What you will do
The required output is the full listing below, reproduced word for word.

Provided entries
{"compound": "Cs2LiGaF6", "space_group": "#164", "method": "DFT (r2SCAN)", "maximum phonon frequency [cm⁻¹]": 575, "highest Γ-point LO phonon wavenumber [cm⁻¹]": 573, "mean phonon frequency [cm⁻¹]": 238, "Debye temp. (from avg. phonon frequency) [K]": 456, "widest phononic band gap [cm⁻¹]": 44, "E_ZPE [meV per atom]": 44.2}
{"compound": "zinc polonide", "space_group": "#216", "system": "mobile holes (h⁺)", "method": "HSE06 with spin–orbit coupling", "thermopower at 900 K for a doping level of 1e+18 cm⁻³ [μV/K]": -51, "thermopower at 900 K for a doping level of 1e+19 cm⁻³ [μV/K]": 36, "thermopower at 900 K for a doping level of 1e+20 cm⁻³ [μV/K]": 164}
{"compound": "K5Pr4Si4O16F", "space_group": "I-4", "system": "at 300 K", "method": "DFT (r2SCAN)", "upper cut-off frequency enclosing 50% of the integrated spectral thermal conductivity κ(ω) for 100 nm grains [cm⁻¹]": 58, "upper cut-off frequency enclosing 90% of the integrated spectral thermal conductivity κ(ω) for 100 nm grains [cm⁻¹]": 166}
{"compound": "LuBiO4", "space_group": "#15", "method": "DFT (r2SCAN)", "highest polar LO phonon frequency [cm⁻¹]": 639}
{"compound": "SmPtP", "space_group": "#187", "method": "DFT (r2SCAN)", "rms electron speed at EF [×10⁶ m/s]": 0.51, "ω_log [meV]": 13, "coupling-weighted RMS phonon energy [meV]": 18, "Eliashberg function moment 2∫ω α²F(ω) dω [meV²]": 150, "energy below which phonons contribute 50% of the EPC constant λ [meV]": 12, "ħω_max [meV]": 44}
{"compound": "ZnScAlS4", "space_group": "#74", "method": "DFT (r2SCAN)", "Zn-projected mean phonon frequency [cm⁻¹]": 141, "Sc-projected mean phonon frequency [cm⁻¹]": 222, "Al-projected mean phonon frequency [cm⁻¹]": 256, "S-projected mean phonon frequency [cm⁻¹]": 259}
{"compound": "Ba2SrGa2As4", "space_group": "#12", "method": "HSE06 with spin–orbit coupling", "intrinsic conductivity normalised by the relaxation time τ at 300 K [×10¹⁸ per Ω m s]": 0.00059, "intrinsic conductivity normalised by the relaxation time τ at 600 K [×10¹⁸ per Ω m s]": 0.12, "intrinsic conductivity normalised by the relaxation time τ at 900 K [×10¹⁸ per Ω m s]": 0.90}
{"compound": "chalcopyrite MgSnAs2", "system": "at a temperature of 600 K", "method": "r2SCAN+rVV10", "median mean free path (MFP) of heat-conducting phonons [nm]": 130, "median vg (heat carriers) [km s⁻¹]": 2.2, "median lifetime of heat-carrying phonons [ps]": 47}
{"compound": "Zn3Te2Se", "space_group": "#9", "method": "r2SCAN and r2SCAN+rVV10", "ε(0)": 10.1}
{"compound": "BaMg6Ag4", "space_group": "#187", "method": "DFT (r2SCAN)", "plasma frequency along the a axis [eV]": 3.9, "c-axis plasma frequency [eV]": 5.7}
{"compound": "ordered Ga0.5Al0.5Sb", "space_group": "#160", "method": "HSE06 with spin–orbit coupling", "S (undoped, τ ∝ 1/DOS, 600 K) [μV/K]": -670, "S (undoped, τ ∝ 1/DOS, 900 K) [μV/K]": -439}
{"compound": "chalcopyrite cadmium germanium phosphide", "space_group": "#122", "system": "at a temperature of 600 K", "method": "DFT (r2SCAN)", "third- to second-order force ratio F3/F2 in percent at classical thermal displacements": 24, "four-phonon share of heat-carrying phonon scattering in per cent": 21, "coherences' conductivity κC as a percentage of total lattice thermal conductivity": 2}
{"compound": "SrCaCrNbO6", "space_group": "#7", "method": "r2SCAN+U", "energy above the convex hull [meV per atom]": 13, "ρ [g/cm3]": 5.15}
{"compound": "Li2CoSnS4", "space_group": "#7", "system": "at a temperature of 300 K", "method": "DFT (r2SCAN)", "a-axis lattice thermal conductivity [W/m-K]": 9.2, "lattice thermal conductivity along the b axis [W/m-K]": 8.2, "κL along c [W/m-K]": 8.1}
{"compound": "KBaFeO3", "space_group": "#64", "system": "at a temperature of 300 K", "method": "r2SCAN+U", "median mean free path (MFP) of heat-conducting phonons [nm]": 3.5, "median vg (heat carriers) [km s⁻¹]": 2.2, "median lifetime of heat-carrying phonons [ps]": 1.6}
{"compound": "(VO)2F4·3H2O", "space_group": "C2/c", "method": "r2SCAN+U+rVV10", "phonon free energy at 50 K [meV per atom]": 154, "phonon free energy at 100 K [meV per atom]": 153, "phonon free energy at 200 K [meV per atom]": 146, "phonon free energy at 298 K [meV per atom]": 133, "phonon free energy at 600 K [meV per atom]": 66, "phonon free energy at 1000 K [meV per atom]": -69}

Exercise answer
{"compound": "Cs2LiGaF6", "space_group": "#164", "method": "DFT (r2SCAN)", "maximum phonon frequency [cm⁻¹]": 575, "highest Γ-point LO phonon wavenumber [cm⁻¹]": 573, "mean phonon frequency [cm⁻¹]": 238, "Debye temp. (from avg. phonon frequency) [K]": 456, "widest phononic band gap [cm⁻¹]": 44, "E_ZPE [meV per atom]": 44.2}
{"compound": "zinc polonide", "space_group": "#216", "system": "mobile holes (h⁺)", "method": "HSE06 with spin–orbit coupling", "thermopower at 900 K for a doping level of 1e+18 cm⁻³ [μV/K]": -51, "thermopower at 900 K for a doping level of 1e+19 cm⁻³ [μV/K]": 36, "thermopower at 900 K for a doping level of 1e+20 cm⁻³ [μV/K]": 164}
{"compound": "K5Pr4Si4O16F", "space_group": "I-4", "system": "at 300 K", "method": "DFT (r2SCAN)", "upper cut-off frequency enclosing 50% of the integrated spectral thermal conductivity κ(ω) for 100 nm grains [cm⁻¹]": 58, "upper cut-off frequency enclosing 90% of the integrated spectral thermal conductivity κ(ω) for 100 nm grains [cm⁻¹]": 166}
{"compound": "LuBiO4", "space_group": "#15", "method": "DFT (r2SCAN)", "highest polar LO phonon frequency [cm⁻¹]": 639}
{"compound": "SmPtP", "space_group": "#187", "method": "DFT (r2SCAN)", "rms electron speed at EF [×10⁶ m/s]": 0.51, "ω_log [meV]": 13, "coupling-weighted RMS phonon energy [meV]": 18, "Eliashberg function moment 2∫ω α²F(ω) dω [meV²]": 150, "energy below which phonons contribute 50% of the EPC constant λ [meV]": 12, "ħω_max [meV]": 44}
{"compound": "ZnScAlS4", "space_group": "#74", "method": "DFT (r2SCAN)", "Zn-projected mean phonon frequency [cm⁻¹]": 141, "Sc-projected mean phonon frequency [cm⁻¹]": 222, "Al-projected mean phonon frequency [cm⁻¹]": 256, "S-projected mean phonon frequency [cm⁻¹]": 259}
{"compound": "Ba2SrGa2As4", "space_group": "#12", "method": "HSE06 with spin–orbit coupling", "intrinsic conductivity normalised by the relaxation time τ at 300 K [×10¹⁸ per Ω m s]": 0.00059, "intrinsic conductivity normalised by the relaxation time τ at 600 K [×10¹⁸ per Ω m s]": 0.12, "intrinsic conductivity normalised by the relaxation time τ at 900 K [×10¹⁸ per Ω m s]": 0.90}
{"compound": "chalcopyrite MgSnAs2", "system": "at a temperature of 600 K", "method": "r2SCAN+rVV10", "median mean free path (MFP) of heat-conducting phonons [nm]": 130, "median vg (heat carriers) [km s⁻¹]": 2.2, "median lifetime of heat-carrying phonons [ps]": 47}
{"compound": "Zn3Te2Se", "space_group": "#9", "method": "r2SCAN and r2SCAN+rVV10", "ε(0)": 10.1}
{"compound": "BaMg6Ag4", "space_group": "#187", "method": "DFT (r2SCAN)", "plasma frequency along the a axis [eV]": 3.9, "c-axis plasma frequency [eV]": 5.7}
{"compound": "ordered Ga0.5Al0.5Sb", "space_group": "#160", "method": "HSE06 with spin–orbit coupling", "S (undoped, τ ∝ 1/DOS, 600 K) [μV/K]": -670, "S (undoped, τ ∝ 1/DOS, 900 K) [μV/K]": -439}
{"compound": "chalcopyrite cadmium germanium phosphide", "space_group": "#122", "system": "at a temperature of 600 K", "method": "DFT (r2SCAN)", "third- to second-order force ratio F3/F2 in percent at classical thermal displacements": 24, "four-phonon share of heat-carrying phonon scattering in per cent": 21, "coherences' conductivity κC as a percentage of total lattice thermal conductivity": 2}
{"compound": "SrCaCrNbO6", "space_group": "#7", "method": "r2SCAN+U", "energy above the convex hull [meV per atom]": 13, "ρ [g/cm3]": 5.15}
{"compound": "Li2CoSnS4", "space_group": "#7", "system": "at a temperature of 300 K", "method": "DFT (r2SCAN)", "a-axis lattice thermal conductivity [W/m-K]": 9.2, "lattice thermal conductivity along the b axis [W/m-K]": 8.2, "κL along c [W/m-K]": 8.1}
{"compound": "KBaFeO3", "space_group": "#64", "system": "at a temperature of 300 K", "method": "r2SCAN+U", "median mean free path (MFP) of heat-conducting phonons [nm]": 3.5, "median vg (heat carriers) [km s⁻¹]": 2.2, "median lifetime of heat-carrying phonons [ps]": 1.6}
{"compound": "(VO)2F4·3H2O", "space_group": "C2/c", "method": "r2SCAN+U+rVV10", "phonon free energy at 50 K [meV per atom]": 154, "phonon free energy at 100 K [meV per atom]": 153, "phonon free energy at 200 K [meV per atom]": 146, "phonon free energy at 298 K [meV per atom]": 133, "phonon free energy at 600 K [meV per atom]": 66, "phonon free energy at 1000 K [meV per atom]": -69}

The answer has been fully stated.